> What you will do
Please tally the lines below that contain the string "remark" and reply with that figure only.

+ + +

Computed values

MACE-MPA-0 (machine-learned potential) predicts that BaSrTiS4 (P21/m) has a mean atomic volume of 28 A^3/atom.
DFT results

Ru at the Σ3 symmetric tilt boundary with (112) boundary plane and [11̄0] tilt axis in fcc Rh, one Rh atom replaced by solute per 0.71 nm² of GB, 3.6 Å from the boundary plane / DFT (r2SCAN) (remark: this method missed its lab check) / segregation energy from a substitutional site in bulk Rh (negative if bound): 0.03 eV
{"formula": "polar dissociation of an isolated WF(NH2) molecule to W(NH2)⁺ and F⁻ by electron impact", "xc": "PBE0-D3(BJ)//ωB97X-D3(BJ)", "remark": "not checked against measurements; a ground state's spin is unsure", "thermochemical threshold at 0 K [eV]": 9.35}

+ + +

> Problem solution
2